Task objective
Print exactly what the entries say, line by line, from the first line down to the one with "TASK predicts that", inclusive.

Source material
━━━━━━

HSEsol gives Pt4NiCd (P4/mmm) (remark: doubtful) a spin polarisation near the Fermi level of -19.28 %.
TASK predicts that Co7In (Fm-3m) has a spin polarisation near the Fermi level of -74.07 % and a largest spin moment on one atom of 1.999 μB.
MVS predicts that Y2Co6Al3B (P-6m2) (-3% [0001] uniaxial strain) (remark: doubtful) has a spin polarisation near the Fermi level of -53.65 %.
r2SCAN-L gives Cs2VBr4I2 (I4/mmm) a spin polarisation near the Fermi level of 90.75 % and a largest spin moment on one atom of 1.184 μB.
r2SCAN+D3(BJ) gives VPt3Se6Te2 (P3m1) (+2% [11-20] uniaxial strain) a spin polarisation near the Fermi level of 44.37 %, a largest spin moment on one atom of 1.834 μB, an energy relative to the unstrained cell of -0.488 meV/atom and a uniaxial stress, positive in tension of 1.805 GPa.
PBEsol predicts that Mn8Zn (I4/mmm) has a spin polarisation near the Fermi level of 40.81 %.
PBEsol predicts that TaCo2 (Fd-3m) has a spin polarisation near the Fermi level of -16.28 % and a largest spin moment on one atom of 0.305 μB.
LDA gives CuAgIrBr6 (R3) (+2.4% biaxial strain in the (0001) plane, other dimensions held) (remark: doubtful: the smearing may have much effect on the result) a spin polarisation near the Fermi level of -18.15 % and a largest spin moment on one atom of 0.188 μB.
MVS gives Pd3Co2In2 (C2/m) (-1.5% biaxial strain in the (100) plane) a spin polarisation near the Fermi level of -57.24 % and a largest spin moment on one atom of 1.907 μB.
SOGGA11 predicts that Cs2NaTiCl6 (Fm-3m) has a spin polarisation near the Fermi level of 100 % and a largest spin moment on one atom of 0.904 μB.
r2SCAN gives La2Er2In2O (I4/mmm) a spin polarisation near the Fermi level of -80.92 % and a largest spin moment on one atom of 2.851 μB.
PBEsol gives IrCo5Pt2 (Amm2) a spin polarisation near the Fermi level of -28.40 % and a largest spin moment on one atom of 1.939 μB.
r2SCAN+rVV10 gives Mn4AuC2As (P-6m2) a spin polarisation near the Fermi level of -15.03 % and a largest spin moment on one atom of 2.709 μB.
GAM gives MnBiO (R-3m) (remark: doubtful) a spin polarisation near the Fermi level of 6.12 %.
LDA+U predicts that LaNd2SnO (P4/mmm) (+1% (001) biaxial strain) has a spin polarisation near the Fermi level of 22.33 % and a largest spin moment on one atom of 3.007 μB.
TM gives HfFe2Al (P4/mmm) (P4/mmm order with 33% unlike pairs) (remark: doubtful) a spin polarisation near the Fermi level of -23.00 %.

With HSE, we obtain for scheelite-type OsRbO4 a calculated direct gap Eg^dir of 1.94 eV.

Calculations on ReTlOCl4 (C2/m) with r2SCAN+rVV10 yield an electron effective mass along [010] of 0.27 m₀, a me* (8° from [001]) of 15 m₀ and a me* at 8° from the (100) plane normal of 47 m₀.

With r2SCAN+rVV10, we obtain for YSe2S (Cmcm) a C_abs/V of a small sphere in water (400–700 nm) of 31 μm²/μm³ and a C_abs/V of a small sphere in water (700–1350 nm) of 0.74 μm²/μm³.

With r²SCAN, we obtain for GaCuZr (P6_3/mmc) a real permittivity ε′ at 633 nm of 3.6 and an imaginary dielectric function ε2(633 nm) of 24.

Calculations on WNd2C2 (P4_2/mnm) with r²SCAN yield a number of 5d electrons per neodymium atom in filled states of 2.2, an occupied Nd 5d band center relative to the Fermi level of -2.46 eV, a number of 5d electrons per tungsten atom in filled states of 4.6, an occupied W 5d band center relative to the Fermi level of -3.29 eV, a number of 2p electrons per carbon atom in filled states of 3.2 and an occupied C 2p band center relative to the Fermi level of -3.43 eV.

With r²SCAN, we obtain for SrNiPdIn5 (Imm2) a magnitude of e²qQ/h at the Ni site of 2.51 MHz, a highest Ni NQR frequency of 1.38 MHz, an EFG tensor eigenvalue Vzz for Pd of 1.33 ×10²¹ V/m², an asymmetry parameter of the electric field gradient at Pd of 0.96, a magnitude of e²qQ/h at the Pd site of 21.2 MHz and a highest Pd NQR frequency of 5.64 MHz.

Calculations on ZnH2P2O7 (C2/c) with HSE yield a calculated direct gap Eg^dir of 7.31 eV and a calculated band gap with SOC of 7.29 eV.

With HSE, we obtain for MnZnMg30O32 (P4/mmm) a calculated electronic band gap of 4.20 eV.

Calculations on PdNb2Se4S2 (C2/m) with r2SCAN+rVV10 yield an average net Bader charge per Pd atom of 0.11 e, an average net Bader charge per Nb atom of 1.79 e, an average net Bader charge per Se atom of -0.52 e and an average net Bader charge per S atom of -0.81 e.

Calculations on PuAl2Si2 (Imma) with r²SCAN yield a spectral width of the indefinite-permittivity range of 0.00 eV and a mean ε2 over 800–2500 nm (interband only, no Drude term) of 50.

Calculations on BiAsTe3 (P21/m) with r2SCAN+rVV10 yield a number of 6s electrons per bismuth atom in filled states of 2.0, a barycentre of the filled part of the Bi 6s band referenced to the valence band edge Ev of -10.82 eV, a number of 6p electrons per bismuth atom in filled states of 2.6, a barycentre of the filled part of the Bi 6p band referenced to the valence band edge Ev of -3.63 eV, a number of 4s electrons per arsenic atom in filled states of 1.9 and a barycentre of the filled part of the As 4s band referenced to the valence band edge Ev of -10.47 eV.

Calculations on In2AgRh (P4/mmm) with r²SCAN yield a Rh–In nearest-neighbor distance of 2.79 Å and an Ag–In nearest-neighbor distance of 2.96 Å.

(11-20)-oriented Ga4NP3 surface (P3m1), t_film = 5.5 Å / DFT (r2SCAN) / conduction band minimum below the vacuum level 4.28 eV
(100)-oriented NaCsPo surface (P4/nmm), t_film = 13.4 Å / DFT (r2SCAN) / conduction band minimum below the vacuum level 2.06 eV
(010)-oriented Cd2BeSeTe2 surface (Imm2), t_film = 4.3 Å / DFT-PBEsol / conduction band minimum below the vacuum level 3.25 eV
CdPSe2S (C2/m), 2D sheet, 2-layer-thick film / rVV10 / conduction band minimum below the vacuum level 4.70 eV
(010)-oriented Bi2MnMgS4Br2 surface (C2/m), t_film = 7.8 Å / DFT-PBEsol (remark: not the ground state) / conduction band minimum below the vacuum level 4.19 eV
(11-20)-oriented HgBeS2 surface (R3m), t_film = 7.5 Å / r2SCAN+D4 / conduction band minimum below the vacuum level 4.14 eV
(10-10)-oriented CdSr2O3 surface (P-3m1), t_film = 12.3 Å / r2SCAN+D4 / conduction band minimum below the vacuum level 2.13 eV
Bi2Sb2S3Te3 (Pm), 2D sheet, 2-layer-thick film / DFT (LDA) / conduction band minimum below the vacuum level 4.87 eV
(10-11)-oriented Be2CaP2 surface (P-3m1), t_film = 8.7 Å / DFT-PBEsol / conduction band minimum below the vacuum level 2.95 eV
Cd4ZnTe5 (I-4), (100) surface, 20.2 Å film / N12-SX / conduction band minimum below the vacuum level 3.87 eV
KBiO2 (C2/c), (100) surface, 12.8 Å film / DFT-PBEsol / conduction band minimum below the vacuum level 3.32 eV
Cu2HgGeS3Te (Cm), (010) surface, 4.0 Å film / optB88-vdW / conduction band minimum below the vacuum level 4.58 eV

Calculations on the reaction [C4H12NSi]* + Mo(cht)(CO)3 → [C4H12NSi]Mo(cht)(CO)2* + CO (Mo(cht)(CO)3 = tricarbonyl(cycloheptatriene)molybdenum) at a full inhibitor layer of bis(dimethylamino)dimethylsilane (bound by SiMe2(NMe2)2 + H* → SiC4H12N* + C2H7N; 2.1 per nm²), less one molecule per cell, on amorphous SiO2 with 4.1 OH per nm² (1.45 nm² cell, gas at 10 Pa) with transition-state theory on r²SCAN+rVV10 (remark: not checked against measurements; a lower path may exist; from a constrained structure, not a true saddle; one patch of a glass that a learned potential made; the constraint may raise the top; the reference layer relaxed to a lower form; the slab has a lower form; with estimated vibrations) yield a log10 of the net rate per site in s⁻¹, ignoring competing reactions (150 °C) of -15.5, a log10 of the net rate per site in s⁻¹, ignoring competing reactions (250 °C) of -12.8 and a log10 of the net rate per site in s⁻¹, ignoring competing reactions (350 °C) of -11.0.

━━━━━━

Result for this exercise
HSEsol gives Pt4NiCd (P4/mmm) (remark: doubtful) a spin polarisation near the Fermi level of -19.28 %.
TASK predicts that Co7In (Fm-3m) has a spin polarisation near the Fermi level of -74.07 % and a largest spin moment on one atom of 1.999 μB.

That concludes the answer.